Please keep to the lines below from the one with "S 8.09 3.536 14.733" through the one with "S -3.02 7.182 12.757", and restate them word for word, ends included.
┌─ SUPPLIED DATA
Relaxed surfaces of Y6ZnGe2S14 (P3)

Miller indices refer to the conventional cell with roughly a = 9.9 Å, c = 5.7 Å. A slab's termination, or an adsorbate's site, needn't be the most stable one. Unless it was free, the lattice is the bulk crystal's, which may come from another functional.

A (10-11) slab (6 Ge, 42 S, 18 Y and 3 Zn atoms), relaxed in r2SCAN with the first 27 atoms held:
69
Lattice="9.7456 0 0 4.8728 10.3082 0 0 0 30.0208" pbc="T T F"
Y 10.117 2.577 12.179
S 11.456 8.002 12.496
S 7.826 7.704 12.704
S 4.873 10.065 12.679
S 4.873 3.725 13.439
Y 2.805 5.741 13.512
Y 7.299 5.232 13.869
Zn 9.746 7.723 14.24
Y 12.184 9.96 14.23
S 4.639 0.055 14.315
S 8.139 2.349 14.26
S 9.955 5.279 14.405
S 1.856 1.996 14.508
S 5.113 6.962 14.57
Y 6.935 9.433 14.599
Ge 9.746 1.895 15.729
Y 4.514 2.3 15.925
S 11.698 7.927 16.023
S 14.369 10.026 16.105
S 3.02 4.675 16.173
S 8.028 7.595 16.256
S 6.486 4.335 16.412
Ge 4.873 5.859 16.481
Y 10.117 5.975 17.024
S 6.583 1.091 17.341
S 2.953 0.794 17.55
S 9.746 3.155 17.525
S 11.887 4.674 7.752
S 7.626 4.314 7.864
Zn 9.789 4.098 8.326
S 4.827 0.648 8.549
Y 2.809 2.422 9.07
Y 7.177 1.949 9.216
S 9.566 7.162 9.278
S 12.866 9.228 9.382
S 9.921 1.951 9.463
S 6.753 8.891 9.544
Y 12.055 6.55 9.705
S 5.1 3.653 9.877
Y 7.201 6.098 9.885
Ge 4.875 8.876 10.712
Y 9.388 9.302 10.834
S 4.705 6.672 11.16
S 11.766 4.452 11.318
S 2.976 1.231 11.522
S 8.025 4.184 11.501
S 6.483 0.941 11.657
Ge 4.847 2.422 11.709
S 4.887 7.254 18.2
Y 12.524 9.222 18.342
Y 7.394 8.615 18.784
S 10.069 8.265 18.984
Y 7.421 2.936 19.11
Zn 4.883 0.893 19.184
S 8.072 5.639 19.255
S 5.138 10.28 19.441
Y 1.953 2.351 19.525
S 11.613 5.198 19.513
S 4.709 3.396 19.587
Y 4.461 5.875 20.388
S 6.86 0.694 20.595
Ge 9.714 5.26 20.774
S 3.264 0.28 20.924
S 9.46 3.077 21.107
S 6.44 7.53 21.329
S 12.802 7.921 21.396
Y 10.211 9.01 21.437
Ge 4.939 9.173 21.406
S 9.775 6.54 22.508

A (20-21) slab (6 Ge, 42 S, 18 Y and 3 Zn atoms), relaxed in r2SCAN with the first 26 atoms held:
69
Lattice="9.7456 0 0 4.8728 14.5374 0 0 0 25.5225" pbc="T T F"
S 11.698 11.739 11.001
S 6.583 0.915 11.086
S 8.139 5.893 11.197
S 8.028 11.504 11.331
S 2.953 0.704 11.382
S 11.601 5.642 11.549
S 4.639 3.748 12.014
Y 7.311 3.339 12.068
Ge 4.873 9.942 12.122
S 3.02 8.723 12.226
Y 2.063 2.966 12.592
S 6.486 8.482 12.565
Y 10.117 10.232 12.595
Ge 9.746 5.954 12.734
Zn 4.873 1.234 12.823
Y 4.514 6.401 12.784
Y 12.551 13.66 12.798
Y 7.299 13.299 13.304
S 0.24 0.626 13.388
S 4.873 11.735 13.4
S 9.497 4.027 13.814
S 9.955 13.522 13.793
S 9.746 7.74 14.007
S 6.825 2.021 14.437
S 6.583 5.734 14.522
S 8.139 10.711 14.633
S 11.849 10.952 7.531
S 8.077 1.015 7.665
S 7.641 10.509 7.775
S 8.289 6.684 7.884
S 1.897 0.761 8.021
Zn 9.782 10.432 8.197
S 9.53 13.788 8.281
S 2.796 4.119 8.486
S 6.258 3.612 8.878
Y 12.015 13.372 8.884
Ge 9.731 1.064 9.068
Ge 4.649 4.962 9.154
Y 7.195 12.775 9.209
Y 4.27 1.633 9.283
Y 9.974 5.443 9.271
Y 7.379 8.461 9.591
Y 12.487 9.494 9.597
S 4.754 7.033 9.775
S 5.221 10.38 9.959
S 10.029 8.702 10.15
S 4.711 13.716 10.297
S 9.706 2.882 10.445
S 3.079 1.678 14.702
S 3.206 5.648 15.014
S 11.556 10.49 15.079
Ge 9.724 0.329 15.602
Y 7.217 8.097 15.694
Y 4.333 11.389 15.943
S 12.69 13.724 15.861
Y 5.257 0.596 16.004
Y 11.581 7.772 16.089
S 6.334 13.289 16.086
S 4.601 8.819 16.227
Y 8.147 4.297 16.281
Ge 9.655 10.982 16.275
Zn 5.186 5.222 16.417
Y 2.356 3.568 16.503
S 9.792 2.091 16.948
S 10.391 5.542 17.17
S 9.406 9.028 17.335
S 4.811 3.082 17.381
S 9.718 12.782 17.461
S 6.864 6.219 17.658

A (02-21) slab (6 Ge, 42 S, 18 Y and 3 Zn atoms), relaxed in r2SCAN with the first 25 atoms held:
69
Lattice="9.7456 0 0 -4.8728 14.5374 0 0 0 25.1518" pbc="T T F"
S 4.873 10.183 10.63
S 1.718 8.151 11.086
S 1.92 4.598 11.167
Zn 0 6.134 11.198
S 3.26 13.151 11.263
S -1.952 7.916 11.416
S 8.036 4.388 11.463
S -3.02 12.91 11.601
Y 2.447 10.602 12.14
S -0.21 11.137 12.191
S 3.017 1.547 12.345
Ge 4.873 2.768 12.254
Y -2.805 10.241 12.646
S 6.479 1.296 12.696
Y 0.359 2.962 12.66
Ge 4.873 13.209 12.787
Y 2.81 6.48 12.91
Y -0.372 13.751 12.907
Y 7.307 6.106 13.435
S 4.873 4.555 13.527
S 5.122 7.981 13.515
S 0.234 6.188 13.839
S 4.633 11.288 13.875
S 0 0.464 14.066
S 1.718 12.97 14.522
S 1.697 0.453 7.611
Zn -0.381 1.387 7.592
S 2.861 4.016 7.613
S 3.356 8.417 7.742
S 7.831 3.054 7.939
S 3.139 14.041 7.989
S 6.835 7.985 8.107
S -0.162 6.354 8.748
S -2.021 11.356 8.694
Y 2.512 6.169 8.891
Y 7.081 5.359 9.137
S 1.426 10.889 9.123
Ge 4.947 8.4 9.22
Y -4.425 13.262 9.231
Ge -0.178 12.272 9.251
Y 2.571 2.241 9.389
Y -0.583 8.888 9.418
Y 7.25 1.233 9.844
S -0.133 14.293 10.007
S 5.162 3.14 10.101
S 4.784 6.474 10.423
S 0.153 1.371 10.555
S 2.059 9.303 14.488
Zn 0.104 10.705 14.649
S 8.09 3.536 14.733
S -1.769 9.076 14.881
S -1.877 12.885 14.963
S 1.808 3.132 15.304
Y 7.253 0.991 15.368
Ge 4.887 7.623 15.719
Y 4.367 4.086 16.042
S 2.974 6.468 15.971
Y 0.42 7.744 15.995
Y 1.69 0.395 16.138
Y 3.051 11.263 16.15
S 6.355 6.052 16.229
S 4.764 1.512 16.288
Ge -0.124 3.68 16.381
Y -2.523 10.986 16.621
S 4.934 9.397 17.043
S 0.293 10.505 17.107
S 5.221 12.768 17.216
S -0.524 1.695 17.357
S -0.037 5.494 17.556

A (01-11) slab (6 Ge, 42 S, 18 Y and 3 Zn atoms), relaxed in r2SCAN with the first 31 atoms held:
69
Lattice="9.7456 0 0 -4.8728 10.3082 0 0 0 29.9678" pbc="T T F"
Y 7.307 0.156 12.218
Y 2.447 4.826 12.496
S 3.26 7.522 12.519
S 0.234 0.098 12.626
S -0.21 5.313 12.723
S -3.02 7.182 12.757
S 5.122 1.896 12.919
Y 6.94 4.317 12.852
Ge 4.873 7.068 13.975
Y -0.372 7.539 14.269
S 1.92 2.888 14.423
S 4.633 4.895 14.361
S -1.856 9.926 14.516
S 8.036 2.591 14.632
Ge 4.873 0.8 14.838
S 1.606 9.573 14.764
Zn 0 4.325 14.964
Y 0.359 0.847 15.285
S 1.718 6.264 15.531
S -1.952 5.932 15.764
S 4.873 8.332 15.778
S 4.873 2.06 16.634
Y 2.81 4.081 16.694
Y 7.307 3.554 17.064
Y 2.447 8.223 17.341
S 8.133 0.612 17.364
S 0.234 3.496 17.472
S 1.853 0.271 17.603
S -0.21 8.711 17.568
Y -2.805 7.715 17.698
S 5.122 5.294 17.765
S 3.34 4.109 7.433
S 6.842 3.738 7.818
S -0.2 2.006 7.883
S 0.35 9.209 7.899
Y 2.392 1.828 8.296
Y 6.937 1.043 8.45
Ge 4.93 3.829 8.894
Y -0.547 4.29 9.477
S -1.932 6.679 9.49
Ge 0.002 7.853 9.619
S -2.96 9.848 9.611
S 4.683 1.72 9.696
S 1.443 6.167 9.719
S 3.285 9.491 9.823
Zn 0.01 0.944 10.165
Y 5.333 7.811 10.563
S 1.687 2.895 10.709
S 4.882 5.045 10.783
S 7.792 2.509 10.943
S 0.019 8.963 11.65
Y 2.858 0.634 11.873
Ge -0.003 0.316 18.907
S 1.999 6.094 18.931
Y 4.473 0.609 19.113
S 4.653 8.384 19.245
S -1.63 5.699 19.255
S 3.081 3.017 19.639
S 6.445 2.637 19.706
Ge 4.954 4.239 19.739
Zn 0.025 7.719 19.688
Y 0.506 4.095 20.012
S 1.58 9.417 20.369
S -1.887 8.954 20.624
S 0.047 1.51 20.709
Y 2.794 7.266 21.046
S 5.024 5.579 21.58
Y -2.112 6.631 21.553
S 0.46 6.03 22.059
└─
EXERCISE SOLUTION =
S 8.09 3.536 14.733
S -1.769 9.076 14.881
S -1.877 12.885 14.963
S 1.808 3.132 15.304
Y 7.253 0.991 15.368
Ge 4.887 7.623 15.719
Y 4.367 4.086 16.042
S 2.974 6.468 15.971
Y 0.42 7.744 15.995
Y 1.69 0.395 16.138
Y 3.051 11.263 16.15
S 6.355 6.052 16.229
S 4.764 1.512 16.288
Ge -0.124 3.68 16.381
Y -2.523 10.986 16.621
S 4.934 9.397 17.043
S 0.293 10.505 17.107
S 5.221 12.768 17.216
S -0.524 1.695 17.357
S -0.037 5.494 17.556

A (01-11) slab (6 Ge, 42 S, 18 Y and 3 Zn atoms), relaxed in r2SCAN with the first 31 atoms held:
69
Lattice="9.7456 0 0 -4.8728 10.3082 0 0 0 29.9678" pbc="T T F"
Y 7.307 0.156 12.218
Y 2.447 4.826 12.496
S 3.26 7.522 12.519
S 0.234 0.098 12.626
S -0.21 5.313 12.723
S -3.02 7.182 12.757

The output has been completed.